• [DESCRIPTION OF THE TASK]: All of the data below should be output exactly as given.
[Opening MATERIAL FOR THIS EXERCISE section]
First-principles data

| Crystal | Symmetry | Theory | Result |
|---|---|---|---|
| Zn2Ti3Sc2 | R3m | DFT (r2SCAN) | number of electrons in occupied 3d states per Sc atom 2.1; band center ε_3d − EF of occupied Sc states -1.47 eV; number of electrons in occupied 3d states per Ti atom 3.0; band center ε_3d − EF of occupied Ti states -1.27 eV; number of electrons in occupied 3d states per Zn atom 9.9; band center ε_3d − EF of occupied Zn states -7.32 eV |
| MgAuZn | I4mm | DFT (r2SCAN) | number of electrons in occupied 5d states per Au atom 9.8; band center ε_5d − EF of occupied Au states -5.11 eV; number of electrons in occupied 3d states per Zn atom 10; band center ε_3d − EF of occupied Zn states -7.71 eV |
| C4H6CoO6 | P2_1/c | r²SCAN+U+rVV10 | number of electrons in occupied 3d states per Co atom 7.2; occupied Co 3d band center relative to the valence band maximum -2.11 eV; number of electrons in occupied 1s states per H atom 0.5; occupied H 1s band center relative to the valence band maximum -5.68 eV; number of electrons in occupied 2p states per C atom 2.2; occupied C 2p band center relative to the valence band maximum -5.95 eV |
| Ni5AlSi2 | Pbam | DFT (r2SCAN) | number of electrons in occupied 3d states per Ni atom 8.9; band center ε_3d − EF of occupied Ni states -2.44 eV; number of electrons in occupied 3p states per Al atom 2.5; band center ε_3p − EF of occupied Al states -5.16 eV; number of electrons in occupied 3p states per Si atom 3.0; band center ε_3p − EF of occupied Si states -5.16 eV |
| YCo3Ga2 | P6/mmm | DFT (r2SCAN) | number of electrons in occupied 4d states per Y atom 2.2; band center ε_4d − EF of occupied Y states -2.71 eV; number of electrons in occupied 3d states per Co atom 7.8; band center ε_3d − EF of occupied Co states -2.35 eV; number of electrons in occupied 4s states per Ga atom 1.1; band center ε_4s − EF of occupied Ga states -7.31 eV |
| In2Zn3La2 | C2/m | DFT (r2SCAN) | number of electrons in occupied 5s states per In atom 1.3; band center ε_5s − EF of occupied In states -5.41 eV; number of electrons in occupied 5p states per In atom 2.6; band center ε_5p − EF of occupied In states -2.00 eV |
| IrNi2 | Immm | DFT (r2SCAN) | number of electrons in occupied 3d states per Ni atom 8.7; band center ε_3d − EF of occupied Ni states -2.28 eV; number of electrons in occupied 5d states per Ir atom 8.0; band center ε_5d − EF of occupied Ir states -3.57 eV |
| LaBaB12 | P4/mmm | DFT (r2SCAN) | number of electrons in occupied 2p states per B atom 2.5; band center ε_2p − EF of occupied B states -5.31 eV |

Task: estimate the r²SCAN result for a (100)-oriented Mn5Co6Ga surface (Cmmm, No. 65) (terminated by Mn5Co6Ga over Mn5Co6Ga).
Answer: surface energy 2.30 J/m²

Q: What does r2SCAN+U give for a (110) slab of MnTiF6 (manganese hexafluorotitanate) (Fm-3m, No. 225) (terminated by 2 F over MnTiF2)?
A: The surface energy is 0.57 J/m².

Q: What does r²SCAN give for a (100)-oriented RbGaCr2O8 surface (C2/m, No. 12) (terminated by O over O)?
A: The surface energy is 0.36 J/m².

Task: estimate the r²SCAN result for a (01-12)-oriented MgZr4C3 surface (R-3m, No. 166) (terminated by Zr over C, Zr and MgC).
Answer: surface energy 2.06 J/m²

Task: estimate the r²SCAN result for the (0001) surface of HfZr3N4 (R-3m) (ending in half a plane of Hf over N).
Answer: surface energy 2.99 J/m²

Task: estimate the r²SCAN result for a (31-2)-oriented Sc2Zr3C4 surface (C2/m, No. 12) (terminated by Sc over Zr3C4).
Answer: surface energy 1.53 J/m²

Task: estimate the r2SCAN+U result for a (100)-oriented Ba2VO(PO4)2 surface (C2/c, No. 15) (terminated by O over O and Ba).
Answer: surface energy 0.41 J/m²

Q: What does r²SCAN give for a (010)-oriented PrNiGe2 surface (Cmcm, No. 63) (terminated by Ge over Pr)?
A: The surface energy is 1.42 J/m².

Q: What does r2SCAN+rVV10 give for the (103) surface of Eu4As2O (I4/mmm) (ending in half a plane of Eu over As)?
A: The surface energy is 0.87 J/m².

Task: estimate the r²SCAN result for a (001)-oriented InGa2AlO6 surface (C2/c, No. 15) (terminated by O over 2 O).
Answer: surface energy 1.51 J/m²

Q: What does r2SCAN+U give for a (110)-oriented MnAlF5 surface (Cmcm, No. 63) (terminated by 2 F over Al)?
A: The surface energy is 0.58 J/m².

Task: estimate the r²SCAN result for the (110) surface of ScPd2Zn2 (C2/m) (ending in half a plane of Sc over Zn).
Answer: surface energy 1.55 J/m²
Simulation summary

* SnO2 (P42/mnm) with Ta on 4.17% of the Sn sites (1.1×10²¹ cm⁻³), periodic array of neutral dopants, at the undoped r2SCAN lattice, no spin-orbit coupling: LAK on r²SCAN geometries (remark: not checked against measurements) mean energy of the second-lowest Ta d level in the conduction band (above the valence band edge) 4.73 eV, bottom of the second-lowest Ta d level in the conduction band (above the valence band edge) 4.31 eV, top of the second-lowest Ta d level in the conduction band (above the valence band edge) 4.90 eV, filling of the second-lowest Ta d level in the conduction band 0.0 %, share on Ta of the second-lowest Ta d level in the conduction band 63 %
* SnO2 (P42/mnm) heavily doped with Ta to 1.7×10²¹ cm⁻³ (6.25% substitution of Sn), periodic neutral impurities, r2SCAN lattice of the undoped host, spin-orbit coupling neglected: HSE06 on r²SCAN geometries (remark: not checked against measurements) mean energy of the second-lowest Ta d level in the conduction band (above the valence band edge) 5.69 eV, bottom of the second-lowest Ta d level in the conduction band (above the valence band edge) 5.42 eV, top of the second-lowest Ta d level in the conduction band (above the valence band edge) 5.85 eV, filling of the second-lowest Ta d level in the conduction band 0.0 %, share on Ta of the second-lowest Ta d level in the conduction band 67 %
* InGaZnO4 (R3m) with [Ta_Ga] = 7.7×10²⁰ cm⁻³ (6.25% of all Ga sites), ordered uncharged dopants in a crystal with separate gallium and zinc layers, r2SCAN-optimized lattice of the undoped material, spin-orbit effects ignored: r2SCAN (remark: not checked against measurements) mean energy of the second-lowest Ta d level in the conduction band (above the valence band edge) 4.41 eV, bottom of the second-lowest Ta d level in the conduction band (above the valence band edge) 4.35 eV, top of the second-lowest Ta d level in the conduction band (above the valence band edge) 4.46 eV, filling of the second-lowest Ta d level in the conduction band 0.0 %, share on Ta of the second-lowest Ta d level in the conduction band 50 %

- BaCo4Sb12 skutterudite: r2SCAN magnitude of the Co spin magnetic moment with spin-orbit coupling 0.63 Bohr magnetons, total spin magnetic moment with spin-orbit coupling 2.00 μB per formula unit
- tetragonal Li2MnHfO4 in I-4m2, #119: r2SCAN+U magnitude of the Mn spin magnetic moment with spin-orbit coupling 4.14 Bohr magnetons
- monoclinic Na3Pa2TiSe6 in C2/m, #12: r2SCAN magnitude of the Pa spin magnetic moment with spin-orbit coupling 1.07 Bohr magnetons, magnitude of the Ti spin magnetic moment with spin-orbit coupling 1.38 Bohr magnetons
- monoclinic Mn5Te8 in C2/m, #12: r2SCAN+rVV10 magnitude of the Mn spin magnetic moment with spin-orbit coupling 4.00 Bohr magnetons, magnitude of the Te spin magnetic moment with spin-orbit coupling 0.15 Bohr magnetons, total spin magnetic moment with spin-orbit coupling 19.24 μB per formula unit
[Closing MATERIAL FOR THIS EXERCISE section]
• [OUTPUT OF THE TASK]:
First-principles data

| Crystal | Symmetry | Theory | Result |
|---|---|---|---|
| Zn2Ti3Sc2 | R3m | DFT (r2SCAN) | number of electrons in occupied 3d states per Sc atom 2.1; band center ε_3d − EF of occupied Sc states -1.47 eV; number of electrons in occupied 3d states per Ti atom 3.0; band center ε_3d − EF of occupied Ti states -1.27 eV; number of electrons in occupied 3d states per Zn atom 9.9; band center ε_3d − EF of occupied Zn states -7.32 eV |
| MgAuZn | I4mm | DFT (r2SCAN) | number of electrons in occupied 5d states per Au atom 9.8; band center ε_5d − EF of occupied Au states -5.11 eV; number of electrons in occupied 3d states per Zn atom 10; band center ε_3d − EF of occupied Zn states -7.71 eV |
| C4H6CoO6 | P2_1/c | r²SCAN+U+rVV10 | number of electrons in occupied 3d states per Co atom 7.2; occupied Co 3d band center relative to the valence band maximum -2.11 eV; number of electrons in occupied 1s states per H atom 0.5; occupied H 1s band center relative to the valence band maximum -5.68 eV; number of electrons in occupied 2p states per C atom 2.2; occupied C 2p band center relative to the valence band maximum -5.95 eV |
| Ni5AlSi2 | Pbam | DFT (r2SCAN) | number of electrons in occupied 3d states per Ni atom 8.9; band center ε_3d − EF of occupied Ni states -2.44 eV; number of electrons in occupied 3p states per Al atom 2.5; band center ε_3p − EF of occupied Al states -5.16 eV; number of electrons in occupied 3p states per Si atom 3.0; band center ε_3p − EF of occupied Si states -5.16 eV |
| YCo3Ga2 | P6/mmm | DFT (r2SCAN) | number of electrons in occupied 4d states per Y atom 2.2; band center ε_4d − EF of occupied Y states -2.71 eV; number of electrons in occupied 3d states per Co atom 7.8; band center ε_3d − EF of occupied Co states -2.35 eV; number of electrons in occupied 4s states per Ga atom 1.1; band center ε_4s − EF of occupied Ga states -7.31 eV |
| In2Zn3La2 | C2/m | DFT (r2SCAN) | number of electrons in occupied 5s states per In atom 1.3; band center ε_5s − EF of occupied In states -5.41 eV; number of electrons in occupied 5p states per In atom 2.6; band center ε_5p − EF of occupied In states -2.00 eV |
| IrNi2 | Immm | DFT (r2SCAN) | number of electrons in occupied 3d states per Ni atom 8.7; band center ε_3d − EF of occupied Ni states -2.28 eV; number of electrons in occupied 5d states per Ir atom 8.0; band center ε_5d − EF of occupied Ir states -3.57 eV |
| LaBaB12 | P4/mmm | DFT (r2SCAN) | number of electrons in occupied 2p states per B atom 2.5; band center ε_2p − EF of occupied B states -5.31 eV |

Task: estimate the r²SCAN result for a (100)-oriented Mn5Co6Ga surface (Cmmm, No. 65) (terminated by Mn5Co6Ga over Mn5Co6Ga).
Answer: surface energy 2.30 J/m²

Q: What does r2SCAN+U give for a (110) slab of MnTiF6 (manganese hexafluorotitanate) (Fm-3m, No. 225) (terminated by 2 F over MnTiF2)?
A: The surface energy is 0.57 J/m².

Q: What does r²SCAN give for a (100)-oriented RbGaCr2O8 surface (C2/m, No. 12) (terminated by O over O)?
A: The surface energy is 0.36 J/m².

Task: estimate the r²SCAN result for a (01-12)-oriented MgZr4C3 surface (R-3m, No. 166) (terminated by Zr over C, Zr and MgC).
Answer: surface energy 2.06 J/m²

Task: estimate the r²SCAN result for the (0001) surface of HfZr3N4 (R-3m) (ending in half a plane of Hf over N).
Answer: surface energy 2.99 J/m²

Task: estimate the r²SCAN result for a (31-2)-oriented Sc2Zr3C4 surface (C2/m, No. 12) (terminated by Sc over Zr3C4).
Answer: surface energy 1.53 J/m²

Task: estimate the r2SCAN+U result for a (100)-oriented Ba2VO(PO4)2 surface (C2/c, No. 15) (terminated by O over O and Ba).
Answer: surface energy 0.41 J/m²

Q: What does r²SCAN give for a (010)-oriented PrNiGe2 surface (Cmcm, No. 63) (terminated by Ge over Pr)?
A: The surface energy is 1.42 J/m².

Q: What does r2SCAN+rVV10 give for the (103) surface of Eu4As2O (I4/mmm) (ending in half a plane of Eu over As)?
A: The surface energy is 0.87 J/m².

Task: estimate the r²SCAN result for a (001)-oriented InGa2AlO6 surface (C2/c, No. 15) (terminated by O over 2 O).
Answer: surface energy 1.51 J/m²

Q: What does r2SCAN+U give for a (110)-oriented MnAlF5 surface (Cmcm, No. 63) (terminated by 2 F over Al)?
A: The surface energy is 0.58 J/m².

Task: estimate the r²SCAN result for the (110) surface of ScPd2Zn2 (C2/m) (ending in half a plane of Sc over Zn).
Answer: surface energy 1.55 J/m²
Simulation summary

* SnO2 (P42/mnm) with Ta on 4.17% of the Sn sites (1.1×10²¹ cm⁻³), periodic array of neutral dopants, at the undoped r2SCAN lattice, no spin-orbit coupling: LAK on r²SCAN geometries (remark: not checked against measurements) mean energy of the second-lowest Ta d level in the conduction band (above the valence band edge) 4.73 eV, bottom of the second-lowest Ta d level in the conduction band (above the valence band edge) 4.31 eV, top of the second-lowest Ta d level in the conduction band (above the valence band edge) 4.90 eV, filling of the second-lowest Ta d level in the conduction band 0.0 %, share on Ta of the second-lowest Ta d level in the conduction band 63 %
* SnO2 (P42/mnm) heavily doped with Ta to 1.7×10²¹ cm⁻³ (6.25% substitution of Sn), periodic neutral impurities, r2SCAN lattice of the undoped host, spin-orbit coupling neglected: HSE06 on r²SCAN geometries (remark: not checked against measurements) mean energy of the second-lowest Ta d level in the conduction band (above the valence band edge) 5.69 eV, bottom of the second-lowest Ta d level in the conduction band (above the valence band edge) 5.42 eV, top of the second-lowest Ta d level in the conduction band (above the valence band edge) 5.85 eV, filling of the second-lowest Ta d level in the conduction band 0.0 %, share on Ta of the second-lowest Ta d level in the conduction band 67 %
* InGaZnO4 (R3m) with [Ta_Ga] = 7.7×10²⁰ cm⁻³ (6.25% of all Ga sites), ordered uncharged dopants in a crystal with separate gallium and zinc layers, r2SCAN-optimized lattice of the undoped material, spin-orbit effects ignored: r2SCAN (remark: not checked against measurements) mean energy of the second-lowest Ta d level in the conduction band (above the valence band edge) 4.41 eV, bottom of the second-lowest Ta d level in the conduction band (above the valence band edge) 4.35 eV, top of the second-lowest Ta d level in the conduction band (above the valence band edge) 4.46 eV, filling of the second-lowest Ta d level in the conduction band 0.0 %, share on Ta of the second-lowest Ta d level in the conduction band 50 %

- BaCo4Sb12 skutterudite: r2SCAN magnitude of the Co spin magnetic moment with spin-orbit coupling 0.63 Bohr magnetons, total spin magnetic moment with spin-orbit coupling 2.00 μB per formula unit
- tetragonal Li2MnHfO4 in I-4m2, #119: r2SCAN+U magnitude of the Mn spin magnetic moment with spin-orbit coupling 4.14 Bohr magnetons
- monoclinic Na3Pa2TiSe6 in C2/m, #12: r2SCAN magnitude of the Pa spin magnetic moment with spin-orbit coupling 1.07 Bohr magnetons, magnitude of the Ti spin magnetic moment with spin-orbit coupling 1.38 Bohr magnetons
- monoclinic Mn5Te8 in C2/m, #12: r2SCAN+rVV10 magnitude of the Mn spin magnetic moment with spin-orbit coupling 4.00 Bohr magnetons, magnitude of the Te spin magnetic moment with spin-orbit coupling 0.15 Bohr magnetons, total spin magnetic moment with spin-orbit coupling 19.24 μB per formula unit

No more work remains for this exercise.